TASK INSTRUCTIONS –
Using the entries below, copy out all lines where "energy" is found.

SOURCE RECORDS –

According to ML-HSE06+SOC, Al0.8125Ga0.1875P/Al0.5625Ga0.4375As0.3125P0.6875 on Al0.0625Ga0.9375P(110) (remark: this method failed a lab check) has a CBM of the second layer relative to the first layer of 0.1 eV. According to ML-HSE06+SOC, Zn0.4375Cd0.5625Se/Hg0.4375Cd0.25Mg0.3125S0.875Se0.125 on InP(001) (remark: this method failed a lab check) has a CBM of the second layer relative to the first layer of -0.4 eV. At the ML-HSE06+SOC level, In0.3125Al0.3125Ga0.375As0.3125Sb0.6875/Cd0.5625Mg0.4375S0.1875Se0.8125 grown on Ge(110) (remark: this method failed a lab check) shows a CBM of the second layer relative to the first layer of -0.2 eV. At the ML-HSE06+SOC level, AlN/In0.375Ga0.625N grown on Al0.75Ga0.25N(0001) (remark: this method failed a lab check) shows a CBM of the second layer relative to the first layer of -1.6 eV. At the ML-HSE06+SOC level, Si0.625Ge0.34375Sn0.03125/Si0.15625Ge0.84375 on Ge(001) (remark: this method failed a lab check) shows a CBM of the second layer relative to the first layer of 0.4 eV. According to ML-HSE06+SOC, GaAs0.0625Sb0.9375/In0.375Al0.625As0.75Sb0.25 on GaSb(110) (remark: this method failed a lab check) has a CBM of the second layer relative to the first layer of -0.2 eV. According to ML-HSE06+SOC, AlSb/InP0.5Sb0.5 grown on In0.875Ga0.125As(110) (remark: this method failed a lab check) has a CBM of the second layer relative to the first layer of -0.6 eV. According to ML-HSE06+SOC, In0.5625Al0.4375As0.4375P0.5625/In0.25Al0.625Ga0.125As0.75P0.25 grown on In0.6875Al0.3125As(110) (remark: this method failed a lab check) has a CBM of the second layer relative to the first layer of 0.1 eV. At the ML-HSE06+SOC level, Zn0.1875Cd0.8125Se/Zn0.0625Cd0.9375Se grown on Zn0.125Cd0.875Se(001) (remark: this method failed a lab check) shows a CBM of the second layer relative to the first layer of -0.1 eV. At the ML-HSE06+SOC level, Hg0.1875Cd0.0625Mg0.75S0.875Se0.125/Si0.125Ge0.84375Sn0.03125 on Ge(110) (remark: this method failed a lab check) shows a CBM of the second layer relative to the first layer of 0.1 eV. According to ML-HSE06+SOC, InSb/In0.875Ga0.125As grown on InP0.1875Sb0.8125(001) (remark: this method failed a lab check) has a CBM of the second layer relative to the first layer of -0.8 eV. At the ML-HSE06+SOC level, InAs/In0.25Al0.75As0.25Sb0.75 grown on InP(110) (remark: this method failed a lab check) shows a CBM of the second layer relative to the first layer of 0.9 eV. According to ML-HSE06+SOC, GaAs0.6875Sb0.3125/In0.4375Ga0.5625As grown on InP(001) (remark: this method failed a lab check) has a CBM of the second layer relative to the first layer of -0.3 eV. At the ML-HSE06+SOC level, In0.0625Ga0.9375As0.625Sb0.375/Al0.9375Ga0.0625As0.75P0.25 grown on GaAs0.8125P0.1875(001) (remark: this method failed a lab check) shows a CBM of the second layer relative to the first layer of -0.1 eV. At the ML-HSE06+SOC level, InP0.4375Sb0.5625/In0.375Ga0.625As0.375Sb0.625 on GaSb(001) (remark: this method failed a lab check) shows a CBM of the second layer relative to the first layer of -0.1 eV. According to ML-HSE06+SOC, AlAs0.8125P0.1875/Al0.25Ga0.75P on AlAs(001) (remark: this method failed a lab check) has a CBM of the second layer relative to the first layer of -0.1 eV.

Estimates, from a fitted model

R-3m CaTa2As2O11 has an ML-estimated band gap of 4.1 electron-volts at room temperature.
Co0.03C0.97 displays an ML-estimated relative permittivity of 5.4.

Predictions of a model fitted to DFT for possibly hypothetical materials

* Fe(110) (Im-3m) on top of CuMoO2(1-102) (R-3m), coincidence cell 2: ML-r²SCAN+rVV10 (remark: this method failed a lab check) W_sep 2.56 J m⁻²
* Ge(111) (Fd-3m) on top of IrGe(101) (Pnma): ML-r²SCAN+rVV10 (remark: this method failed a lab check) W_sep 2.53 J m⁻²
* Sm2O2Te(102) (I4/mmm) on top of BaO(100) (Fm-3m): ML-r²SCAN+rVV10 (remark: this method failed a lab check) W_sep 0.94 J m⁻²
* AlN(0001)A (P63mc) on top of Y2SiO5(11-1) (C2/c): ML-r²SCAN+rVV10 (remark: this method failed a lab check) W_sep 2.49 J m⁻²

Output of a DFT surrogate for real and hypothetical materials (not simulated directly)

- Cr1 Mg1 Ni1 Ru1 in No. 47: ML-r2SCAN meta-GGA imaginary part of the interband dielectric function at 1.5 eV 38.7
- Al(111) on top of W5Si3-structured W5Si3(101): ML-r²SCAN+rVV10 (remark: this method failed a lab check) Young's contact angle 1 deg
- Bi6 Pb1 Y5 in No. 12: ML-r²SCAN+rVV10 DOS at the Fermi level 0.234 per eV per atom
- Pt3 Sn2 Th1 in No. 191: ML-r2SCAN meta-GGA bulk resistivity times mean free path along the axis where the product is largest 22.9 ×10⁻¹⁶ Ω m²
- rhombohedral Pt3Te4(0001)/tetragonal Fe2B(001) junction: ML-r²SCAN+rVV10 ΔΦ (Pt3Te4 relative to Fe2B) -0.56 eV
- As6 Cu2 Pt3 Si2 Tm1 in No. 139: ML-r2SCAN meta-GGA imaginary part of the interband dielectric function at 0.75 eV 27.6
- Ba23 O26 in No. 123: ML-r2SCAN meta-GGA crystallographic density Dx 5.82 g/cc
- Ba5 Ir1 Ni2 O13 Se1 in No. 216: ML-r²SCAN+U magnetic energy difference ΔE = E_other − EFM (lowest-energy other order) -2 meV per magnetic atom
Formula	Symmetry	Functional	Plasma energy [eV]
orthorhombic Hf$_5$Ge$_6$As$_4$Rh$_{15}$	Pmmm	ML-DFT (r2SCAN)	2.7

Surrogate-model predictions for possibly hypothetical materials (not first-principles results).

We ran ML-r2SCAN on the Mo-Co compound Mo8Co (space group I4/mmm, no. 139) and found that its fractional change in magnetic moment per fractional change in volume is 2.16. When the rhodium zinc silicide Rh2Zn6Si3 (space group P-62m, no. 189) is calculated with ML-r2SCAN, the elastic constant C11 is 230 GPa. When the Ti-Mn-V-Pd compound Ti4Mn9VPd50 (space group P3m1, no. 156) is calculated with ML-r2SCAN, the reflectivity for light of wavelength 633 nm is 62.6 %. We ran ML-r2SCAN on the Cu-Ag-Al compound CuAg4Al (space group Pmmm, no. 47) and found that its ρλ product along the best axis is 9.0 ×10⁻¹⁶ Ω m².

SOLUTION BELOW –
- Ba5 Ir1 Ni2 O13 Se1 in No. 216: ML-r²SCAN+U magnetic energy difference ΔE = E_other − EFM (lowest-energy other order) -2 meV per magnetic atom
Formula	Symmetry	Functional	Plasma energy [eV]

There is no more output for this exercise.